* [Required action] Search the lines of the records for the word "machine", and copy every line that has it.
[Start of section]
Crystal & Symmetry & experiment & Functional & Remark & E$_{form}$ [eV atom⁻¹] \\
\hline
RhTaO$_4$ & I4$_1$md, No. 109 & - & DFT-LDA & - & -2.33 \\
ScHfN$_2$ & R$\bar{3}$m, No. 166 & - & LAK & doubtful: it includes the strain energy of another functional's geometry & -2.03 \\
Ba$_3$InO$_5$ & I4/mcm, No. 140 & - & HSE06 hybrid DFT & - & -2.02 \\
Ti$_4$AuAsN$_2$ & P$\bar{6}$m2, No. 187 & - & DFT-LDA & - & -1.47 \\
HgPb2Cl4 & C2/m & - & DFT-LDA & doubtful: it includes the strain energy of another functional's geometry & -0.98 \\
Mn$_6$Mo$_2$W & Fmmm, No. 69 & - & DFT (PBEsol) & - & 0.14 \\
Bi$_2$OTe$_2$ & Cmc2$_1$, No. 36 & - & r2SCAN meta-GGA & - & -0.49 \\
Nb2Mn3Si & R-3m & - & r2SCAN meta-GGA & - & -0.30 \\
CaYSe2 & P4/mmm & - & HSE06 hybrid DFT & doubtful: it includes the strain energy of another functional's geometry & -2.07 \\
HfSc3Co2 & Fmm2 & - & DFT (PBEsol) & - & -0.25 \\
FePdP & P4/nmm, No. 129 & - & RPA@PBEsol & doubtful: it includes the strain energy of another functional's geometry & -0.43 \\
Ag$_3$AuAl$_4$ & I4mm, No. 107 & - & optB88-vdW & doubtful: it includes the strain energy of another functional's geometry & -0.14 \\
AuIn$_2$ & I4/mcm, No. 140 & AuIn2 (Fm-3m): formation enthalpy = -18 kcal/mol (298.15 K) & HSE06 hybrid DFT & - & -0.18 \\
CsAcSeTe & R3m & - & DFT (PBEsol) & - & -1.62 \\
Ca$_2$Ir & Fm$\bar{3}$m, No. 225 & - & DFT (PBEsol) & - & -0.14 \\
GaAlPN & Pmm2, No. 25 & - & PET-MAD-S 1.6 (machine-learned potential) & - & -0.62 \\
Ni$_4$Sn$_5$Ge$_3$ & P$\bar{4}$3m, No. 215 & - & MACE-MPA-0 (machine-learned potential) & - & -0.14 \\
Pd$_5$CdSe & P4/mmm, No. 123 & - & rSCAN & doubtful: it includes the strain energy of another functional's geometry & -0.32 \\
CaBiAlO$_4$ & C2/m, No. 12 & - & r2SCAN meta-GGA & - & -2.45 \\
Ba$_2$CdBi$_2$ & Cmc2$_1$, No. 36 & - & DFT (PBEsol) & - & -0.79 \\
CaRuNiGa$_2$ & I$\bar{4}$m2, No. 119 & - & r2SCAN+rVV10 & - & -0.42 \\
AgCu$_2$Sn & P4mm, No. 99 & - & SCAN & doubtful: it includes the strain energy of another functional's geometry & 0.13 \\
TaSi & Pnma & - & DFT (PBEsol) & - & -0.47 \\
BeMgSn2As4 & I-4 & - & DFT (PBEsol) & - & -0.20 \\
Calculated properties

According to PBE, ZrHfSiGeO8 (I-4, #82) has an atomic volume of 10.4 Å3/atom. At the PBEsol level, ScCu2PS2 (I4/mmm) shows an atomic volume of 17.9 Å3/atom. According to rev-vdW-DF2, SnTaS3Se (Pm, #6) has an atomic volume of 23.1 Å3/atom. According to PET-OMat-S+D3(BJ) (machine-learned potential), Bi4SeS4Te (Cm) has an atomic volume of 27.4 Å3/atom.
First-principles data

formula, case, functional, remark, result
"SiO2(101) (α-cristobalite, 4.9 single silanols/nm²)", "band of the C-C stretch of CH bonded to two C and Hf (2 modes per cell) at the reacting site after the step O-H* + HfCp(NMe2)3 → O-Hf(C5H5)(NMe2)2* + HNMe2, 1.6 nm² cell", GGA-PBEsol, "not checked against measurements; the product may have lower forms; rough, from few k-points", total in-plane IR intensity per cell (both components added) 1.9 km/mol
a single Cu adatom on Cu(100) with Cr in a quarter of its top layer, -, transition-state theory on RPBE with PBEsol's prefactor, not checked against measurements; the added element's arrangement is assumed, jump rate per path along the easiest diffusion direction at 25 °C 27000 s⁻¹; jump rate per path along the easiest diffusion direction at 100 °C 1.2e+06 s⁻¹; jump rate per path along the easiest diffusion direction at 250 °C 8.9e+07 s⁻¹; jump rate per path along the easiest diffusion direction at 400 °C 9.7e+08 s⁻¹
[End of section]
* [Reply]
GaAlPN & Pmm2, No. 25 & - & PET-MAD-S 1.6 (machine-learned potential) & - & -0.62 \\
Ni$_4$Sn$_5$Ge$_3$ & P$\bar{4}$3m, No. 215 & - & MACE-MPA-0 (machine-learned potential) & - & -0.14 \\
According to PBE, ZrHfSiGeO8 (I-4, #82) has an atomic volume of 10.4 Å3/atom. At the PBEsol level, ScCu2PS2 (I4/mmm) shows an atomic volume of 17.9 Å3/atom. According to rev-vdW-DF2, SnTaS3Se (Pm, #6) has an atomic volume of 23.1 Å3/atom. According to PET-OMat-S+D3(BJ) (machine-learned potential), Bi4SeS4Te (Cm) has an atomic volume of 27.4 Å3/atom.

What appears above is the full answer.